◆ **PROBLEM REQUIREMENTS**: Every line of the records below from the line with "Cd<sub>3</sub>S<sub>2</sub>Te(010) surface (Fdd2), 6.4" up to and including the line with "surface energy per unit area: 1.4 J/m^2" must be reproduced exactly, and no line outside that range.

(Data extracted from a collection)
/---

Ni<sub>2</sub>Si(100) surface (P4/nmm), 5.1 Å thick
functional: MS1
remark: doubtful: it includes the strain energy of another functional's geometry
surface energy per unit area: 2.1 J/m^2

Ca<sub>2</sub>CuGe<sub>2</sub>(010) surface (C2/m), 4.3 Å thick
functional: LDA
remark: doubtful: it includes the strain energy of another functional's geometry
surface energy per unit area: 1.2 J/m^2

Mg<sub>4</sub>In<sub>4</sub>Sn(001) surface (I4/mmm), 8.8 Å thick
functional: HSE
remark: doubtful: it includes the strain energy of another functional's geometry
surface energy per unit area: 0.6 J/m^2

MgBiO<sub>3</sub>(11-20) surface (R-3), 8.4 Å thick
functional: HSE
surface energy per unit area: 0.8 J/m^2

Cd<sub>3</sub>S<sub>2</sub>Te(010) surface (Fdd2), 6.4 Å thick
functional: GGA-PBEsol
surface energy per unit area: 0.3 J/m^2

Sc<sub>4</sub>TiN<sub>4</sub>(100) surface (I4/m), 7.0 Å thick
functional: HSE
remark: doubtful: it includes the strain energy of another functional's geometry
surface energy per unit area: 1.9 J/m^2

In<sub>2</sub>TeS<sub>4</sub>(100) surface (I4/m), 7.3 Å thick
functional: GGA-PBEsol
surface energy per unit area: 0.2 J/m^2

ZrS2 (P21/m), (100) surface, 9.6 Å film
functional: r²SCAN+rVV10
surface energy per unit area: 0.4 J/m^2

Ti<sub>3</sub>V<sub>2</sub>C<sub>5</sub>(010) surface (C2/m), 6.3 Å thick
functional: r²SCAN+rVV10
surface energy per unit area: 1.8 J/m^2

SrTe<sub>2</sub>(100) surface (I4/mcm), 6.9 Å thick
functional: PBEsol+D3
remark: doubtful: it includes the strain energy of another functional's geometry
surface energy per unit area: 0.6 J/m^2

ordered Ga<sub>0.6</sub>Al<sub>0.4</sub>P<sub>0.8</sub>Sb<sub>0.2</sub>(100) surface (Imm2), 7.9 Å thick
functional: r²SCAN+SOC
remark: doubtful: it includes the strain energy of another functional's geometry
surface energy per unit area: 0.8 J/m^2

La<sub>2</sub>NiAu<sub>2</sub>(010) surface (C2/m), 4.0 Å thick
functional: r²SCAN
surface energy per unit area: 1.0 J/m^2

MgScIrNi(110) surface (F-43m), 6.6 Å thick
functional: HSE
remark: doubtful: it includes the strain energy of another functional's geometry
surface energy per unit area: 1.7 J/m^2

Ti<sub>3</sub>Co<sub>2</sub>Ga<sub>3</sub>(10-10) surface (P-62m), 22.8 Å thick
functional: PET-OMat-S (machine-learned potential)
surface energy per unit area: 2.1 J/m^2

Sc2ZrAl5 (I4/mmm), (100) surface, 8.2 Å film
functional: HSE
remark: doubtful: it includes the strain energy of another functional's geometry
surface energy per unit area: 1.4 J/m^2

Co<sub>3</sub>Al<sub>2</sub>B<sub>2</sub>(100) surface (Cmmm), 5.8 Å thick
functional: vdW-DF-C09
remark: doubtful: it includes the strain energy of another functional's geometry
surface energy per unit area: 3.2 J/m^2

InGa<sub>2</sub>N<sub>2</sub>As(100) surface (Imm2), 6.9 Å thick
functional: MS-B86bl
remark: doubtful: it includes the strain energy of another functional's geometry
surface energy per unit area: 0.5 J/m^2

Pb<sub>6</sub>STe<sub>5</sub>(10-10) surface (P-3m1), 11.7 Å thick
functional: optPBE-vdW
remark: doubtful: it includes the strain energy of another functional's geometry
surface energy per unit area: 0.5 J/m^2

BaZrO3 (R-3c), (11-20) surface, 11.8 Å film
functional: GGA-PBEsol
surface energy per unit area: 1.2 J/m^2

LaPt<sub>2</sub>Ga(10-10) surface (P6<sub>3</sub>/mmc), 15.2 Å thick
functional: HSE
remark: doubtful: it includes the strain energy of another functional's geometry
surface energy per unit area: 1.6 J/m^2

Mg<sub>5</sub>Zr<sub>4</sub>(100) surface (I4/mmm), 9.8 Å thick
functional: WC
remark: doubtful: it includes the strain energy of another functional's geometry
surface energy per unit area: 1.2 J/m^2

InGaTe(11-20) surface (P3m1), 8.3 Å thick
functional: MACE-MPA-0 (machine-learned potential)
surface energy per unit area: 0.3 J/m^2

HfCoSi (P4/nmm), (100) surface, 11.1 Å film
functional: GGA-PBEsol
surface energy per unit area: 2.7 J/m^2

ScZrS (P4/nmm), (100) surface, 7.2 Å film
functional: SG4
remark: doubtful: it includes the strain energy of another functional's geometry
surface energy per unit area: 1.5 J/m^2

DFT (PBEsol) predicts that BaIrAs2(001) surface (space group Cmcm) (film 6.8 angstroms in thickness) has a surface energy of 0.8 J/m². BEEF-vdW predicts that Rb4Hg2O(010) surface (space group C2/m) (film 10.6 angstroms in thickness) (remark: doubtful: it includes the strain energy of another functional's geometry) has a surface energy of 0.1 J/m². SevenNet-l3i5 (machine-learned potential) predicts that CaLaZn(100) surface (space group I4mm) (film 5.4 angstroms in thickness) has a surface energy of 0.5 J/m². r2SCAN+SOC gives the (001) surface of Zr2AuC (space group Cmcm) (4.7 Å film) (remark: doubtful: it includes the strain energy of another functional's geometry) a surface energy of 1.6 J/m². HSEsol gives B2 thorium monoselenide(110) surface (film 20.4 angstroms in thickness) (remark: doubtful: it includes the strain energy of another functional's geometry) a surface energy of 1.3 J/m². r2SCAN+SOC predicts that ordered CuTe0.5Se1.5(010) surface (space group Cc) (film 11.4 angstroms in thickness) (remark: doubtful: it includes the strain energy of another functional's geometry) has a surface energy of 0.2 J/m². DFT (r2SCAN) predicts that ScCr6Ge6(10-11) surface (space group P6/mmm) (film 3.8 angstroms in thickness) (remark: doubtful: the cells may be in different spin or electronic states, so their differences needn't come from the stated change) has a surface energy of 1.5 J/m². r2SCAN+SOC gives Mg2Pd(101) surface (space group I4/mcm) (film 4.2 angstroms in thickness) (remark: doubtful: it includes the strain energy of another functional's geometry) a surface energy of 1.0 J/m².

Computed values

At the r²SCAN level, tetragonal CaY2Sc (space group P4/mmm, no. 123) shows an elastic constant C11 of 65.0 GPa, an elastic constant C12 of 6.1 GPa, an elastic constant C13 of 30.5 GPa, an elastic constant C33 of 44.6 GPa, an elastic constant C44 of 29.1 GPa and an elastic constant C66 of 22.2 GPa. At the r2SCAN + spin-orbit coupling level, CsSb2S4 (space group P-1) shows a valence-band spin splitting of 0.00 meV, a spin-splitting parameter α of the valence band of 0.00 eV Å, a conduction band spin-splitting energy of 0.00 meV and a linear spin-splitting coefficient of the conduction band of 0.00 eV Å. According to r²SCAN, rhombohedral CaPt5As (space group R-3, no. 148) has an average Ca Bader charge of 1.45 e, an average Pt Bader charge of -0.38 e and an average As Bader charge of 0.46 e. At the r2SCAN+rVV10 level, monoclinic La6Se5 (space group C2/m, no. 12) shows an elastic constant C46 of 18.5 GPa. According to r²SCAN, orthorhombic ErZn2 (space group Imma, no. 74) (remark: metallic, and in good metals electrons carry most of the heat) has a Wiedemann–Franz estimate of κe at T = 300 K of 26 W/(m K), a ratio of bulk modulus to shear modulus of 1.58, a compressional wave velocity of 4.06 km/s, a shear-wave speed cs of 2.38 km/s, a mean sound velocity vm of 2.64 km/s, a Debye temperature (ΘD) of 294 K and a minimal lattice thermal conductivity (k_min) of 0.69 W/(m K). At the r²SCAN level, YAg5S4 (space group Immm) shows a density of states effective mass for electrons of 0.19 m0, an electron effective density of states (Nc) at 300 K of 2e+18 per cm³, a CB1–CB2 separation of 1.45 eV, a hole eff. mass of 0.83 m0, a mdh* of 1.1 m0 and an effective density of states in the valence band at 300 K of 3.1e+19 per cm³. According to r²SCAN, orthorhombic La8Nb7O22 (space group Ccc2, no. 37) has a cell volume per atom of 13.4 Å^3/atom. According to r²SCAN, cubic CrCoIrAl (space group F-43m, no. 216) has a Cr atomic magnetic moment μ(Cr) of 1.90 Bohr magnetons, a Co atomic magnetic moment μ(Co) of 1.30 Bohr magnetons and an Al atomic magnetic moment μ(Al) of -0.07 Bohr magnetons. According to r²SCAN, monoclinic K3Ba2AmO6 (space group C2/m, no. 12) has an electron effective mass at 11° from [101] of 4.4 m0, an electron effective mass at 11° from [10−1] of 5.8 m0 and a conduction-band effective mass along b of 9.1 m0. According to r²SCAN, LaRhC2 (space group Amm2) has a real part of the dielectric function at 633 nm of 13 and an imaginary relative permittivity (2nk) at 633 nm of 15. At the r²SCAN level, monoclinic Sr2LaRhO6 (space group P2_1/c, no. 14) shows a Vzz(Sr) of -4.60 ×10²¹ V/m², a ηQ(Sr) of 0.25, an absolute value of the nuclear quadrupole coupling constant of strontium of 33.9 MHz, a highest ν_NQR(Sr) of 5.62 MHz, a Vzz(La) of 3.01 ×10²¹ V/m² and a ηQ(La) of 0.51. According to r²SCAN, tetragonal Ti5Mn4Au (space group P4/mmm, no. 123) has a minimum Ti–Mn interatomic distance of 2.53 Å and a minimum Ti–Au interatomic distance of 2.84 Å. At the r2SCAN+U level, orthorhombic Pb5MnSb2O11 (space group Cmcm, no. 63) shows a Vzz(Mn) of -4.46 ×10²¹ V/m², a ηQ(Mn) of 0.62, an absolute value of the nuclear quadrupole coupling constant of manganese of 35.6 MHz, a highest ν_NQR(Mn) of 10.0 MHz, a Vzz(Sb) of -2.87 ×10²¹ V/m² and a ηQ(Sb) of 0.50. According to r²SCAN, Ca7MgZn2 (space group I4/mmm) has a Ca 3d partial density of states at the Fermi level per eV per Ca atom of 0.62 and a Zn 3d partial density of states at the Fermi level per eV per Zn atom of 0.003. According to r2SCAN+rVV10, tetragonal RbPrTe4 (space group P4/nbm, no. 125) has a number of 4p electrons per rubidium atom in filled states of 6.0, an occupied Rb 4p band centre relative to the VBM of -11.77 eV, a number of 5d electrons per praseodymium atom in filled states of 2.0, a number of 5s electrons per tellurium atom in filled states of 1.8, an occupied Te 5s band centre relative to the VBM of -11.27 eV and a number of 5p electrons per tellurium atom in filled states of 4.4. According to r²SCAN, Mn6GaAl (space group P4/mmm) has a normalized volume derivative of the magnetic moment, (V/M)(dM/dV) of 0.79 and a bulk modulus of 82.2 GPa. According to r²SCAN, orthorhombic Hf2ZrCo3 (space group Cmmm, no. 65) has a magnitude of the Hf spin magnetic moment with spin-orbit coupling of 0.19 Bohr magnetons, a magnitude of the Zr spin magnetic moment with spin-orbit coupling of 0.21 Bohr magnetons, a magnitude of the Co spin magnetic moment with spin-orbit coupling of 1.47 Bohr magnetons and a total spin magnetic moment with spin-orbit coupling of 2.93 μB per formula unit. According to r²SCAN, tetragonal Ir2PtB2 (space group I4/mmm, no. 139) has a ratio of absorption cross-section to particle volume for a small sphere suspended in water at wavelengths of 400 to 700 nm of 17 μm²/μm³ and a ratio of absorption cross-section to particle volume for a small sphere suspended in water at wavelengths of 700 to 1350 nm of 2.4 μm²/μm³. According to r²SCAN, tetragonal Co2Pt3Cu (space group P4/mmm, no. 123) has a Vzz(Co) of -5.65 ×10²¹ V/m², a ηQ(Co) of 0.00, an absolute value of the nuclear quadrupole coupling constant of cobalt of 57.4 MHz, a highest ν_NQR(Co) of 12.3 MHz and a Vzz(Cu) of 0.04 ×10²¹ V/m². According to HSE06, rhombohedral KLi2CeCl6 (space group R3, no. 146) has a calculated Eg (direct) of 4.85 eV. At the r²SCAN level, tetragonal PuB4 (space group P4/mbm, no. 127) shows an imaginary part of the interband dielectric function at 0.5 eV of 29, an imaginary part of the interband dielectric function at 0.75 eV of 28, an imaginary part of the interband dielectric function at 1 eV of 26, an imaginary part of the interband dielectric function at 1.25 eV of 24, an imaginary part of the interband dielectric function at 1.5 eV of 27 and an imaginary part of the interband dielectric function at 2 eV of 19. According to r²SCAN, PuO2(SO4) (space group P21/c) has an electron effective mass m* of 16.00 m0. According to r²SCAN, rhombohedral Fe3Co2Ga3 (space group R3m, no. 160) has a plasma energy ħω_p of 5.42 eV, a root-mean-square Fermi velocity of 5.36 ×10⁵ m/s, a ρ0 × λ of 11.6 ×10⁻¹⁶ Ω m², a minimum plasma energy ħω_p of 4.29 eV, a max. plasma freq. of 5.91 eV and a resistivity × MFP along the best axis of 9.68 ×10⁻¹⁶ Ω m². At the r²SCAN level, orthorhombic PdGe2 (space group Pnnm, no. 58) shows a modulus of rigidity (G) of 47.4 GPa, a tensile modulus of 125 GPa, a Poisson's ratio ν of 0.32, a calculated density of 7.92 g/cm³, a bulk modulus of 109 GPa and an elastic anisotropy (universal index) of 0.76. At the HSE06 level, trigonal PbBiMnO6 (space group P-31c, no. 163) shows a calculated bandgap of 0.20 eV. According to r2SCAN+rVV10, the 119Sn Mössbauer spectrum of BaPd2SnBi (space group P21/m) has a chemical isomer shift of tin relative to SnO2 or CaSnO3 of 1.87 mm/s, a tin quadrupole splitting Δ of 0.74 mm/s, a Vzz(Sn) of -8.74 ×10²¹ V/m² and a ηQ(Sn) of 0.34. At the r2SCAN+rVV10 level, orthorhombic Ag2SbSiTe4 (space group Fmm2, no. 42) shows a minimum Si–Te interatomic distance of 2.53 Å, a minimum Ag–Te interatomic distance of 2.78 Å and a minimum Sb–Te interatomic distance of 2.97 Å. According to r²SCAN, orthorhombic YNiZn2 (space group Cmcm, no. 63) has an average Y Bader charge of 1.60 e, an average Ni Bader charge of -0.87 e and an average Zn Bader charge of -0.37 e. At the r²SCAN level, tetragonal LaPdAlN (space group P4/nmm, no. 129) shows a mean atoms-in-molecules (AIM) basin volume for La of 21.1 Å³, a mean atoms-in-molecules (AIM) basin volume for Pd of 24.6 Å³, a mean atoms-in-molecules (AIM) basin volume for Al of 6.6 Å³ and a mean atoms-in-molecules (AIM) basin volume for N of 17.6 Å³. According to r2SCAN+rVV10, monoclinic Pb2SnCl8 (space group C2/m, no. 12) has a mean atoms-in-molecules (AIM) basin volume for Pb of 23.3 Å³, a mean atoms-in-molecules (AIM) basin volume for Sn of 12.6 Å³ and a mean atoms-in-molecules (AIM) basin volume for Cl of 30.5 Å³. At the r²SCAN level, tetragonal Ni7ZnSb2As2 (space group I4/mmm, no. 139) shows a Vzz(Zn) of -0.19 ×10²¹ V/m², a ηQ(Zn) of 0.00, an absolute value of the nuclear quadrupole coupling constant of zinc of 0.562 MHz, a highest ν_NQR(Zn) of 0.169 MHz, a Vzz(Sb) of 3.99 ×10²¹ V/m² and a ηQ(Sb) of 0.00. According to r2SCAN+U, MgMn2V2O8 (space group Amm2) has an elastic constant C11 of 166 GPa, an elastic constant C12 of 58.2 GPa, an elastic constant C13 of 81.2 GPa, an elastic constant C22 of 184 GPa, an elastic constant C23 of 61.1 GPa and an elastic constant C33 of 167 GPa.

Hg1 S1 Sn1 [P-1], Hg_Sn⁰, pure-element reservoirs, 36-atom supercell by PET-OMAD-S (machine-learned potential) => formation enthalpy 0.9 eV
Al1 In5 P1 Sb5 [P1], V_In⁰ (site 5 of 5), 36-atom host supercell by PBEsol+D3(BJ) => calculated ε(lowest unoccupied) − ε(highest occupied) 0.000 eV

Simulation summary

Experiment gives GaP0.2As0.8 (alloy, F-43m) a band gap of 1.65 eV (300 K, direct, electroreflectance). Within PBE, ordered GaP0.2As0.8 (I-4) is found to have a computed VBM–CBM gap of 1.16 eV.
Experimentally, unstrained CuCl (phase not stated) has a band gap of 3.4 eV (4.2 K, direct). Within PBE+D4, CuCl (P63mc) (lattice parameters set to CuBr values) is found to have a computed VBM–CBM gap of 0.29 eV.
BaSrHf2O6 (Fm-3m) (biaxially strained by -3% in the (001) plane) was studied in HSE06@PBE, where its computed VBM–CBM gap equals 5.40 eV.
Within PBE, ordered In0.5Al0.5Sb (Cm) (uniaxial strain ε = +2% along [001]) is found to have a computed VBM–CBM gap of 0.43 eV.
KScHf2O6 (Amm2) was studied in WC, where its computed VBM–CBM gap equals 3.45 eV.
Na2NbSbO6 (R-3) (R-3 chemical order, 100% hetero-pairs) was studied in PBE, where its computed VBM–CBM gap equals 2.58 eV.
Experimentally, unstrained CdS (P63mc) has a band gap of 2.4 eV (295 K). Within GW (G₀W₀@PBE), CdS (F-43m) (lattice parameters set to CdSe values) is found to have a computed VBM–CBM gap of 1.35 eV.
Measurements on unstrained AlN (wurtzite, P63mc) find a band gap of 6.28 eV (300 K). Within GW (G₀W₀@PBEsol), wurtzite AlN (biaxially strained by -0.75% in the (0001) plane) is found to have a computed VBM–CBM gap of 5.93 eV.
Within GW (G₀W₀@PBE), ordered Sn0.5Si0.5O2 (Cmmm) (biaxially strained by +2.4% in the (010) plane) is found to have a computed VBM–CBM gap of 3.41 eV.
Within LDA, TaNbVN3 (P3m1) (uniaxial strain ε = -1.5% along [0001]) is found to have a computed VBM–CBM gap of 0.00 eV.
Within PBE0@PBE, AgHgAsTe3 (Cc) is found to have a computed VBM–CBM gap of 2.02 eV.
In the lab, unstrained SiC (4H, P63mc) shows a band gap of 3.25 eV (300 K). 4H-SiC (P63mc) (-1.5% biaxial strain in the (0001) plane) was studied in PBE+D3, where its computed VBM–CBM gap equals 2.16 eV.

\---

◆ **ANSWER BOX**:
Cd<sub>3</sub>S<sub>2</sub>Te(010) surface (Fdd2), 6.4 Å thick
functional: GGA-PBEsol
surface energy per unit area: 0.3 J/m^2

Sc<sub>4</sub>TiN<sub>4</sub>(100) surface (I4/m), 7.0 Å thick
functional: HSE
remark: doubtful: it includes the strain energy of another functional's geometry
surface energy per unit area: 1.9 J/m^2

In<sub>2</sub>TeS<sub>4</sub>(100) surface (I4/m), 7.3 Å thick
functional: GGA-PBEsol
surface energy per unit area: 0.2 J/m^2

ZrS2 (P21/m), (100) surface, 9.6 Å film
functional: r²SCAN+rVV10
surface energy per unit area: 0.4 J/m^2

Ti<sub>3</sub>V<sub>2</sub>C<sub>5</sub>(010) surface (C2/m), 6.3 Å thick
functional: r²SCAN+rVV10
surface energy per unit area: 1.8 J/m^2

SrTe<sub>2</sub>(100) surface (I4/mcm), 6.9 Å thick
functional: PBEsol+D3
remark: doubtful: it includes the strain energy of another functional's geometry
surface energy per unit area: 0.6 J/m^2

ordered Ga<sub>0.6</sub>Al<sub>0.4</sub>P<sub>0.8</sub>Sb<sub>0.2</sub>(100) surface (Imm2), 7.9 Å thick
functional: r²SCAN+SOC
remark: doubtful: it includes the strain energy of another functional's geometry
surface energy per unit area: 0.8 J/m^2

La<sub>2</sub>NiAu<sub>2</sub>(010) surface (C2/m), 4.0 Å thick
functional: r²SCAN
surface energy per unit area: 1.0 J/m^2

MgScIrNi(110) surface (F-43m), 6.6 Å thick
functional: HSE
remark: doubtful: it includes the strain energy of another functional's geometry
surface energy per unit area: 1.7 J/m^2

Ti<sub>3</sub>Co<sub>2</sub>Ga<sub>3</sub>(10-10) surface (P-62m), 22.8 Å thick
functional: PET-OMat-S (machine-learned potential)
surface energy per unit area: 2.1 J/m^2

Sc2ZrAl5 (I4/mmm), (100) surface, 8.2 Å film
functional: HSE
remark: doubtful: it includes the strain energy of another functional's geometry
surface energy per unit area: 1.4 J/m^2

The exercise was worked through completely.